[Your goal] Every record must be retyped as it stands.

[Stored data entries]
....................

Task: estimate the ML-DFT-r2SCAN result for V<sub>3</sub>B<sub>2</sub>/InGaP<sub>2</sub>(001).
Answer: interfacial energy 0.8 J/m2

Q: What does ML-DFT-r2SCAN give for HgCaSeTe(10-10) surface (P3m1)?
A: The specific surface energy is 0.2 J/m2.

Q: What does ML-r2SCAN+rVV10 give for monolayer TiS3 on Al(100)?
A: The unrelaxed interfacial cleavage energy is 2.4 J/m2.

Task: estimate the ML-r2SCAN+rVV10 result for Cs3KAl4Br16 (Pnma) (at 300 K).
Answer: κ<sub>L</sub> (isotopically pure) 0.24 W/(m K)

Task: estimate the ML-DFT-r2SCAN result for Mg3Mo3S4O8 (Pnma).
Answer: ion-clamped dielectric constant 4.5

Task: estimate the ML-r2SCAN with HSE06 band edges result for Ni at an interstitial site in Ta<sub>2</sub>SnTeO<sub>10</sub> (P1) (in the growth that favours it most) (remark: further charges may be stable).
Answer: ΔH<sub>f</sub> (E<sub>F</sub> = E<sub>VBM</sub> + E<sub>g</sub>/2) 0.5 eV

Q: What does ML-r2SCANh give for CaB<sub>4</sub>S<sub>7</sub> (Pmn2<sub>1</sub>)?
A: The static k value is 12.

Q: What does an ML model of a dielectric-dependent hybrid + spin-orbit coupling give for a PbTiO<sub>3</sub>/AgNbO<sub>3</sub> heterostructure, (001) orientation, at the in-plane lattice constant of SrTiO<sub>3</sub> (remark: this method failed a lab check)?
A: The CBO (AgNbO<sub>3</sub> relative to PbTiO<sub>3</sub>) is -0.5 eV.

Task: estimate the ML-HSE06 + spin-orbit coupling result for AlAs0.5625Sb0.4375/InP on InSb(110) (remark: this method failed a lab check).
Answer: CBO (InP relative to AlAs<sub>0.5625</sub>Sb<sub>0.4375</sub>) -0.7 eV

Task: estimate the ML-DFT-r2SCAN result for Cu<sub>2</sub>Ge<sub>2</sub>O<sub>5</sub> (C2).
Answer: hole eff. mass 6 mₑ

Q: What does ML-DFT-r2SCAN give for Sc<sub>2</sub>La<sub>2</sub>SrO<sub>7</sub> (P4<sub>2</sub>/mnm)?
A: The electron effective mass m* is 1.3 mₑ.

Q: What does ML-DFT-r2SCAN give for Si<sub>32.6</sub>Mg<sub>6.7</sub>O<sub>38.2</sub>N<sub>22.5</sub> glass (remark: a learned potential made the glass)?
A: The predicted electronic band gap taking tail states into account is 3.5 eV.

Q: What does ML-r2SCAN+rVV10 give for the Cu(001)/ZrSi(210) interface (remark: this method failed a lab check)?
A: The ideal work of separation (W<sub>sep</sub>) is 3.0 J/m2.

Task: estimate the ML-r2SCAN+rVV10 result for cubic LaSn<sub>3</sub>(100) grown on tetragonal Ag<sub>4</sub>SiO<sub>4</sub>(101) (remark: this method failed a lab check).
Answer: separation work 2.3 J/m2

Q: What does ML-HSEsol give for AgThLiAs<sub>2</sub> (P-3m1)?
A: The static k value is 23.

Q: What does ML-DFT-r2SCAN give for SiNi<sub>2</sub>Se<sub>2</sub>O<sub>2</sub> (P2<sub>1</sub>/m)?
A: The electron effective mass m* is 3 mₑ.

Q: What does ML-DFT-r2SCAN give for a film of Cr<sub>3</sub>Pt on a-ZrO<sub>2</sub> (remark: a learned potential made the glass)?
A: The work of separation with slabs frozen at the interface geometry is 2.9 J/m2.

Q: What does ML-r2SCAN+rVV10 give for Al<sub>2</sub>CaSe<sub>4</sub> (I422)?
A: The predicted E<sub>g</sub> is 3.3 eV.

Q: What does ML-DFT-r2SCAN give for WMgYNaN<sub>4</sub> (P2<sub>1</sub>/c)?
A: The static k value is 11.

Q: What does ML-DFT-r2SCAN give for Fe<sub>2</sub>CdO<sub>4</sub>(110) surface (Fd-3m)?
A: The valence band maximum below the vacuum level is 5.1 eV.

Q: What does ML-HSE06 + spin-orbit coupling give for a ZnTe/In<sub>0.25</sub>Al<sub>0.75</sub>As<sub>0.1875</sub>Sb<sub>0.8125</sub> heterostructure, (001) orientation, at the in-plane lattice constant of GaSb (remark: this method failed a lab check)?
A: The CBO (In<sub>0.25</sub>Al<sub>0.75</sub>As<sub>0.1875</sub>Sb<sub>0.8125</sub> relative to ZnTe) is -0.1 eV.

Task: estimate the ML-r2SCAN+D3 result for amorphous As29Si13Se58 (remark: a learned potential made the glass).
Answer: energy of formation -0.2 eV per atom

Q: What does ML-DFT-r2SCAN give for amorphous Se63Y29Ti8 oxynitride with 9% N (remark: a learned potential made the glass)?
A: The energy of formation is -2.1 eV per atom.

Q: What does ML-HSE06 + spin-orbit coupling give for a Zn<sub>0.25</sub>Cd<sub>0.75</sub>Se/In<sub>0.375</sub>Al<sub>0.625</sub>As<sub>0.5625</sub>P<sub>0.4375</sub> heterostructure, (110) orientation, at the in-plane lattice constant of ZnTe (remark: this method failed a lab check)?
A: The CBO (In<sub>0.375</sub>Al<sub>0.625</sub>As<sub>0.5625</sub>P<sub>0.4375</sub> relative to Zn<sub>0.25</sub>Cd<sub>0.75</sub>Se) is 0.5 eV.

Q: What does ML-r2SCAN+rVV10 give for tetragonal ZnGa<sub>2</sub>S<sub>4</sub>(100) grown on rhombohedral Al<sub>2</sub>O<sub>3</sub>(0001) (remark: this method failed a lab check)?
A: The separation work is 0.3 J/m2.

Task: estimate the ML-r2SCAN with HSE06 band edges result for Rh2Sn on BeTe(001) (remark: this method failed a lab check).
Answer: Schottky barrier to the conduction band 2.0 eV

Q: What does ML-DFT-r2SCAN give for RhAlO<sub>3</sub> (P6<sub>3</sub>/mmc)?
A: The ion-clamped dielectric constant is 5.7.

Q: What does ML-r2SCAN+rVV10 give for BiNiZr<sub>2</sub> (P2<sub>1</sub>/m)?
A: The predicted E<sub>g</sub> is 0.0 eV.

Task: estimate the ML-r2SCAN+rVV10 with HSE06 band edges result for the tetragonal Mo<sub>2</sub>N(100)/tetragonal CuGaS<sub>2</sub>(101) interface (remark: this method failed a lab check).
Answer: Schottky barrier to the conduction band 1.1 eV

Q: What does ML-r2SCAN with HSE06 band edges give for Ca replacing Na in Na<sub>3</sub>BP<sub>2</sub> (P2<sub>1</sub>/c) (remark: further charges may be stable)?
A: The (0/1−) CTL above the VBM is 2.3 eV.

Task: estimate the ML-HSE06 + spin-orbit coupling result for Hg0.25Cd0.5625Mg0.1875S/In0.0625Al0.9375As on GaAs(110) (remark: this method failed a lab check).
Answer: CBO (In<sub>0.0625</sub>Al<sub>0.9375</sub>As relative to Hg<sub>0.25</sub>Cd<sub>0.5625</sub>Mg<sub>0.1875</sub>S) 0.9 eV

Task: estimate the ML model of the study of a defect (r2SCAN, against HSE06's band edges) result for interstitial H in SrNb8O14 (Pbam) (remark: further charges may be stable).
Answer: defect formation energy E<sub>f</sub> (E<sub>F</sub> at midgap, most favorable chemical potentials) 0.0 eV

....................

[The answer]
Task: estimate the ML-DFT-r2SCAN result for V<sub>3</sub>B<sub>2</sub>/InGaP<sub>2</sub>(001).
Answer: interfacial energy 0.8 J/m2

Q: What does ML-DFT-r2SCAN give for HgCaSeTe(10-10) surface (P3m1)?
A: The specific surface energy is 0.2 J/m2.

Q: What does ML-r2SCAN+rVV10 give for monolayer TiS3 on Al(100)?
A: The unrelaxed interfacial cleavage energy is 2.4 J/m2.

Task: estimate the ML-r2SCAN+rVV10 result for Cs3KAl4Br16 (Pnma) (at 300 K).
Answer: κ<sub>L</sub> (isotopically pure) 0.24 W/(m K)

Task: estimate the ML-DFT-r2SCAN result for Mg3Mo3S4O8 (Pnma).
Answer: ion-clamped dielectric constant 4.5

Task: estimate the ML-r2SCAN with HSE06 band edges result for Ni at an interstitial site in Ta<sub>2</sub>SnTeO<sub>10</sub> (P1) (in the growth that favours it most) (remark: further charges may be stable).
Answer: ΔH<sub>f</sub> (E<sub>F</sub> = E<sub>VBM</sub> + E<sub>g</sub>/2) 0.5 eV

Q: What does ML-r2SCANh give for CaB<sub>4</sub>S<sub>7</sub> (Pmn2<sub>1</sub>)?
A: The static k value is 12.

Q: What does an ML model of a dielectric-dependent hybrid + spin-orbit coupling give for a PbTiO<sub>3</sub>/AgNbO<sub>3</sub> heterostructure, (001) orientation, at the in-plane lattice constant of SrTiO<sub>3</sub> (remark: this method failed a lab check)?
A: The CBO (AgNbO<sub>3</sub> relative to PbTiO<sub>3</sub>) is -0.5 eV.

Task: estimate the ML-HSE06 + spin-orbit coupling result for AlAs0.5625Sb0.4375/InP on InSb(110) (remark: this method failed a lab check).
Answer: CBO (InP relative to AlAs<sub>0.5625</sub>Sb<sub>0.4375</sub>) -0.7 eV

Task: estimate the ML-DFT-r2SCAN result for Cu<sub>2</sub>Ge<sub>2</sub>O<sub>5</sub> (C2).
Answer: hole eff. mass 6 mₑ

Q: What does ML-DFT-r2SCAN give for Sc<sub>2</sub>La<sub>2</sub>SrO<sub>7</sub> (P4<sub>2</sub>/mnm)?
A: The electron effective mass m* is 1.3 mₑ.

Q: What does ML-DFT-r2SCAN give for Si<sub>32.6</sub>Mg<sub>6.7</sub>O<sub>38.2</sub>N<sub>22.5</sub> glass (remark: a learned potential made the glass)?
A: The predicted electronic band gap taking tail states into account is 3.5 eV.

Q: What does ML-r2SCAN+rVV10 give for the Cu(001)/ZrSi(210) interface (remark: this method failed a lab check)?
A: The ideal work of separation (W<sub>sep</sub>) is 3.0 J/m2.

Task: estimate the ML-r2SCAN+rVV10 result for cubic LaSn<sub>3</sub>(100) grown on tetragonal Ag<sub>4</sub>SiO<sub>4</sub>(101) (remark: this method failed a lab check).
Answer: separation work 2.3 J/m2

Q: What does ML-HSEsol give for AgThLiAs<sub>2</sub> (P-3m1)?
A: The static k value is 23.

Q: What does ML-DFT-r2SCAN give for SiNi<sub>2</sub>Se<sub>2</sub>O<sub>2</sub> (P2<sub>1</sub>/m)?
A: The electron effective mass m* is 3 mₑ.

Q: What does ML-DFT-r2SCAN give for a film of Cr<sub>3</sub>Pt on a-ZrO<sub>2</sub> (remark: a learned potential made the glass)?
A: The work of separation with slabs frozen at the interface geometry is 2.9 J/m2.

Q: What does ML-r2SCAN+rVV10 give for Al<sub>2</sub>CaSe<sub>4</sub> (I422)?
A: The predicted E<sub>g</sub> is 3.3 eV.

Q: What does ML-DFT-r2SCAN give for WMgYNaN<sub>4</sub> (P2<sub>1</sub>/c)?
A: The static k value is 11.

Q: What does ML-DFT-r2SCAN give for Fe<sub>2</sub>CdO<sub>4</sub>(110) surface (Fd-3m)?
A: The valence band maximum below the vacuum level is 5.1 eV.

Q: What does ML-HSE06 + spin-orbit coupling give for a ZnTe/In<sub>0.25</sub>Al<sub>0.75</sub>As<sub>0.1875</sub>Sb<sub>0.8125</sub> heterostructure, (001) orientation, at the in-plane lattice constant of GaSb (remark: this method failed a lab check)?
A: The CBO (In<sub>0.25</sub>Al<sub>0.75</sub>As<sub>0.1875</sub>Sb<sub>0.8125</sub> relative to ZnTe) is -0.1 eV.

Task: estimate the ML-r2SCAN+D3 result for amorphous As29Si13Se58 (remark: a learned potential made the glass).
Answer: energy of formation -0.2 eV per atom

Q: What does ML-DFT-r2SCAN give for amorphous Se63Y29Ti8 oxynitride with 9% N (remark: a learned potential made the glass)?
A: The energy of formation is -2.1 eV per atom.

Q: What does ML-HSE06 + spin-orbit coupling give for a Zn<sub>0.25</sub>Cd<sub>0.75</sub>Se/In<sub>0.375</sub>Al<sub>0.625</sub>As<sub>0.5625</sub>P<sub>0.4375</sub> heterostructure, (110) orientation, at the in-plane lattice constant of ZnTe (remark: this method failed a lab check)?
A: The CBO (In<sub>0.375</sub>Al<sub>0.625</sub>As<sub>0.5625</sub>P<sub>0.4375</sub> relative to Zn<sub>0.25</sub>Cd<sub>0.75</sub>Se) is 0.5 eV.

Q: What does ML-r2SCAN+rVV10 give for tetragonal ZnGa<sub>2</sub>S<sub>4</sub>(100) grown on rhombohedral Al<sub>2</sub>O<sub>3</sub>(0001) (remark: this method failed a lab check)?
A: The separation work is 0.3 J/m2.

Task: estimate the ML-r2SCAN with HSE06 band edges result for Rh2Sn on BeTe(001) (remark: this method failed a lab check).
Answer: Schottky barrier to the conduction band 2.0 eV

Q: What does ML-DFT-r2SCAN give for RhAlO<sub>3</sub> (P6<sub>3</sub>/mmc)?
A: The ion-clamped dielectric constant is 5.7.

Q: What does ML-r2SCAN+rVV10 give for BiNiZr<sub>2</sub> (P2<sub>1</sub>/m)?
A: The predicted E<sub>g</sub> is 0.0 eV.

Task: estimate the ML-r2SCAN+rVV10 with HSE06 band edges result for the tetragonal Mo<sub>2</sub>N(100)/tetragonal CuGaS<sub>2</sub>(101) interface (remark: this method failed a lab check).
Answer: Schottky barrier to the conduction band 1.1 eV

Q: What does ML-r2SCAN with HSE06 band edges give for Ca replacing Na in Na<sub>3</sub>BP<sub>2</sub> (P2<sub>1</sub>/c) (remark: further charges may be stable)?
A: The (0/1−) CTL above the VBM is 2.3 eV.

Task: estimate the ML-HSE06 + spin-orbit coupling result for Hg0.25Cd0.5625Mg0.1875S/In0.0625Al0.9375As on GaAs(110) (remark: this method failed a lab check).
Answer: CBO (In<sub>0.0625</sub>Al<sub>0.9375</sub>As relative to Hg<sub>0.25</sub>Cd<sub>0.5625</sub>Mg<sub>0.1875</sub>S) 0.9 eV

Task: estimate the ML model of the study of a defect (r2SCAN, against HSE06's band edges) result for interstitial H in SrNb8O14 (Pbam) (remark: further charges may be stable).
Answer: defect formation energy E<sub>f</sub> (E<sub>F</sub> at midgap, most favorable chemical potentials) 0.0 eV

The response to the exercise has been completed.